**EXERCISE DIRECTIONS**
Can you retype every record below exactly as written?

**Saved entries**
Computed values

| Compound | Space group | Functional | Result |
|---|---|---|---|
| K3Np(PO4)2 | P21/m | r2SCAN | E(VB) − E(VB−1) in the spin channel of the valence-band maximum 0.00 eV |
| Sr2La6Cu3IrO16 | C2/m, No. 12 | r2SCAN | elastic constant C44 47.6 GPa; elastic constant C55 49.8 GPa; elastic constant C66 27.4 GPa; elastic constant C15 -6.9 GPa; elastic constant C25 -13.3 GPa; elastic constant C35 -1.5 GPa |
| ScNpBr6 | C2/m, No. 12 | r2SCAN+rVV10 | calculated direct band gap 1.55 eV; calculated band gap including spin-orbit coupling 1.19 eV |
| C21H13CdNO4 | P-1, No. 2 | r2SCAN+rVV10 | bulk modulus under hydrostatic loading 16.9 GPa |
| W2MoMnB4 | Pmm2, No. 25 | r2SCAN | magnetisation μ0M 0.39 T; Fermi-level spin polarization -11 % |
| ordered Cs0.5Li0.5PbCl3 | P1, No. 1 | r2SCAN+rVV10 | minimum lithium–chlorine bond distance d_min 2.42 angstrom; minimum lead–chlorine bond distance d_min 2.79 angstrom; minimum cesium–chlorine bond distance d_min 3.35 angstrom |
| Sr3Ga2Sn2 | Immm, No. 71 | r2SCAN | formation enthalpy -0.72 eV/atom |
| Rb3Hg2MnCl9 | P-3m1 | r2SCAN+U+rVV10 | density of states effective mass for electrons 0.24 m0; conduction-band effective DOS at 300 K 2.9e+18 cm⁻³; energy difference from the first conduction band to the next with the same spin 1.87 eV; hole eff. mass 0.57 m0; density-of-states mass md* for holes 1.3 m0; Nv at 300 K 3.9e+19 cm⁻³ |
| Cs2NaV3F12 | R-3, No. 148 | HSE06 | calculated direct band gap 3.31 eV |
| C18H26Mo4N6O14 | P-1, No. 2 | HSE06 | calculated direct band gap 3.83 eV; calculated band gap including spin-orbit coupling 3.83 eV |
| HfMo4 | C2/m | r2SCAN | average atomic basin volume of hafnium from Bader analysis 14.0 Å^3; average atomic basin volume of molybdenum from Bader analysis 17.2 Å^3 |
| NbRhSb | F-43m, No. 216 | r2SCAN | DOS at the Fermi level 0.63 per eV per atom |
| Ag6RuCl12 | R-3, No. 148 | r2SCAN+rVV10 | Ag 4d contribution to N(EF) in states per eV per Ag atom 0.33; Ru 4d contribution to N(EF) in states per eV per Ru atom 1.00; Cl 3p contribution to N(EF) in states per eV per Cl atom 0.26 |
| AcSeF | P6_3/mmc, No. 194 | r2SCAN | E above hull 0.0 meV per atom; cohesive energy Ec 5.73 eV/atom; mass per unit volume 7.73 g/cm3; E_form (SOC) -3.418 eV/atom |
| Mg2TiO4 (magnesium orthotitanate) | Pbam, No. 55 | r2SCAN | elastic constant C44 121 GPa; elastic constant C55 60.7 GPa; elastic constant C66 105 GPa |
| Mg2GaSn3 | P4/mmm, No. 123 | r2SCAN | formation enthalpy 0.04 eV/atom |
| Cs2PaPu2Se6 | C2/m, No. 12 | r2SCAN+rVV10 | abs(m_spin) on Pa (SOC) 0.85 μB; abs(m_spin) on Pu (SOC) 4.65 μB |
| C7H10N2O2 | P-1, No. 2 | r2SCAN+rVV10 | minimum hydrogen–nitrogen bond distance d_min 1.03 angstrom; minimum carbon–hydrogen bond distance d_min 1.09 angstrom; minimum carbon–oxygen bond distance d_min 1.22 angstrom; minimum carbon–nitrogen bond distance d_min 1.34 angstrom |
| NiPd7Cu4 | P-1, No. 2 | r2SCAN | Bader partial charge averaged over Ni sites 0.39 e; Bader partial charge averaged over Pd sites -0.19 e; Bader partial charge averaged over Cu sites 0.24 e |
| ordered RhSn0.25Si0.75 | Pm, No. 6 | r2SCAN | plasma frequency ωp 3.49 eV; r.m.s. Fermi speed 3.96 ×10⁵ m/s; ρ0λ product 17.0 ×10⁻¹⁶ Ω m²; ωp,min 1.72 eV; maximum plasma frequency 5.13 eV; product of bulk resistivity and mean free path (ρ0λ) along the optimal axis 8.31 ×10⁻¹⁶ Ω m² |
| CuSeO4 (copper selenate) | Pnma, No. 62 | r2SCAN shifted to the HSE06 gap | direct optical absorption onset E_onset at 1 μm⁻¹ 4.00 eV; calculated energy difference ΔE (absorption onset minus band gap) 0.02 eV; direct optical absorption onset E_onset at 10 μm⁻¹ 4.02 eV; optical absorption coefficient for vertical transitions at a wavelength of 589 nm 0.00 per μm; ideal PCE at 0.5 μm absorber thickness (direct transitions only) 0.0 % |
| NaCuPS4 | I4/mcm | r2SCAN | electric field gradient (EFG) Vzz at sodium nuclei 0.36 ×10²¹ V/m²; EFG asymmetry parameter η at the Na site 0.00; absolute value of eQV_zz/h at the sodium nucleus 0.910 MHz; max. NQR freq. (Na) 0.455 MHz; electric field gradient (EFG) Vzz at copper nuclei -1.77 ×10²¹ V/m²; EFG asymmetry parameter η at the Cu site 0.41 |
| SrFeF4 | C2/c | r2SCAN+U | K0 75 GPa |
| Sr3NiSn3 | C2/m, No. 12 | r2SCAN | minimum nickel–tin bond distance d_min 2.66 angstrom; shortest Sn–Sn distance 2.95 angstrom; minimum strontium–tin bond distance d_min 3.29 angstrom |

**TASK RESPONSE**
Computed values

| Compound | Space group | Functional | Result |
|---|---|---|---|
| K3Np(PO4)2 | P21/m | r2SCAN | E(VB) − E(VB−1) in the spin channel of the valence-band maximum 0.00 eV |
| Sr2La6Cu3IrO16 | C2/m, No. 12 | r2SCAN | elastic constant C44 47.6 GPa; elastic constant C55 49.8 GPa; elastic constant C66 27.4 GPa; elastic constant C15 -6.9 GPa; elastic constant C25 -13.3 GPa; elastic constant C35 -1.5 GPa |
| ScNpBr6 | C2/m, No. 12 | r2SCAN+rVV10 | calculated direct band gap 1.55 eV; calculated band gap including spin-orbit coupling 1.19 eV |
| C21H13CdNO4 | P-1, No. 2 | r2SCAN+rVV10 | bulk modulus under hydrostatic loading 16.9 GPa |
| W2MoMnB4 | Pmm2, No. 25 | r2SCAN | magnetisation μ0M 0.39 T; Fermi-level spin polarization -11 % |
| ordered Cs0.5Li0.5PbCl3 | P1, No. 1 | r2SCAN+rVV10 | minimum lithium–chlorine bond distance d_min 2.42 angstrom; minimum lead–chlorine bond distance d_min 2.79 angstrom; minimum cesium–chlorine bond distance d_min 3.35 angstrom |
| Sr3Ga2Sn2 | Immm, No. 71 | r2SCAN | formation enthalpy -0.72 eV/atom |
| Rb3Hg2MnCl9 | P-3m1 | r2SCAN+U+rVV10 | density of states effective mass for electrons 0.24 m0; conduction-band effective DOS at 300 K 2.9e+18 cm⁻³; energy difference from the first conduction band to the next with the same spin 1.87 eV; hole eff. mass 0.57 m0; density-of-states mass md* for holes 1.3 m0; Nv at 300 K 3.9e+19 cm⁻³ |
| Cs2NaV3F12 | R-3, No. 148 | HSE06 | calculated direct band gap 3.31 eV |
| C18H26Mo4N6O14 | P-1, No. 2 | HSE06 | calculated direct band gap 3.83 eV; calculated band gap including spin-orbit coupling 3.83 eV |
| HfMo4 | C2/m | r2SCAN | average atomic basin volume of hafnium from Bader analysis 14.0 Å^3; average atomic basin volume of molybdenum from Bader analysis 17.2 Å^3 |
| NbRhSb | F-43m, No. 216 | r2SCAN | DOS at the Fermi level 0.63 per eV per atom |
| Ag6RuCl12 | R-3, No. 148 | r2SCAN+rVV10 | Ag 4d contribution to N(EF) in states per eV per Ag atom 0.33; Ru 4d contribution to N(EF) in states per eV per Ru atom 1.00; Cl 3p contribution to N(EF) in states per eV per Cl atom 0.26 |
| AcSeF | P6_3/mmc, No. 194 | r2SCAN | E above hull 0.0 meV per atom; cohesive energy Ec 5.73 eV/atom; mass per unit volume 7.73 g/cm3; E_form (SOC) -3.418 eV/atom |
| Mg2TiO4 (magnesium orthotitanate) | Pbam, No. 55 | r2SCAN | elastic constant C44 121 GPa; elastic constant C55 60.7 GPa; elastic constant C66 105 GPa |
| Mg2GaSn3 | P4/mmm, No. 123 | r2SCAN | formation enthalpy 0.04 eV/atom |
| Cs2PaPu2Se6 | C2/m, No. 12 | r2SCAN+rVV10 | abs(m_spin) on Pa (SOC) 0.85 μB; abs(m_spin) on Pu (SOC) 4.65 μB |
| C7H10N2O2 | P-1, No. 2 | r2SCAN+rVV10 | minimum hydrogen–nitrogen bond distance d_min 1.03 angstrom; minimum carbon–hydrogen bond distance d_min 1.09 angstrom; minimum carbon–oxygen bond distance d_min 1.22 angstrom; minimum carbon–nitrogen bond distance d_min 1.34 angstrom |
| NiPd7Cu4 | P-1, No. 2 | r2SCAN | Bader partial charge averaged over Ni sites 0.39 e; Bader partial charge averaged over Pd sites -0.19 e; Bader partial charge averaged over Cu sites 0.24 e |
| ordered RhSn0.25Si0.75 | Pm, No. 6 | r2SCAN | plasma frequency ωp 3.49 eV; r.m.s. Fermi speed 3.96 ×10⁵ m/s; ρ0λ product 17.0 ×10⁻¹⁶ Ω m²; ωp,min 1.72 eV; maximum plasma frequency 5.13 eV; product of bulk resistivity and mean free path (ρ0λ) along the optimal axis 8.31 ×10⁻¹⁶ Ω m² |
| CuSeO4 (copper selenate) | Pnma, No. 62 | r2SCAN shifted to the HSE06 gap | direct optical absorption onset E_onset at 1 μm⁻¹ 4.00 eV; calculated energy difference ΔE (absorption onset minus band gap) 0.02 eV; direct optical absorption onset E_onset at 10 μm⁻¹ 4.02 eV; optical absorption coefficient for vertical transitions at a wavelength of 589 nm 0.00 per μm; ideal PCE at 0.5 μm absorber thickness (direct transitions only) 0.0 % |
| NaCuPS4 | I4/mcm | r2SCAN | electric field gradient (EFG) Vzz at sodium nuclei 0.36 ×10²¹ V/m²; EFG asymmetry parameter η at the Na site 0.00; absolute value of eQV_zz/h at the sodium nucleus 0.910 MHz; max. NQR freq. (Na) 0.455 MHz; electric field gradient (EFG) Vzz at copper nuclei -1.77 ×10²¹ V/m²; EFG asymmetry parameter η at the Cu site 0.41 |
| SrFeF4 | C2/c | r2SCAN+U | K0 75 GPa |
| Sr3NiSn3 | C2/m, No. 12 | r2SCAN | minimum nickel–tin bond distance d_min 2.66 angstrom; shortest Sn–Sn distance 2.95 angstrom; minimum strontium–tin bond distance d_min 3.29 angstrom |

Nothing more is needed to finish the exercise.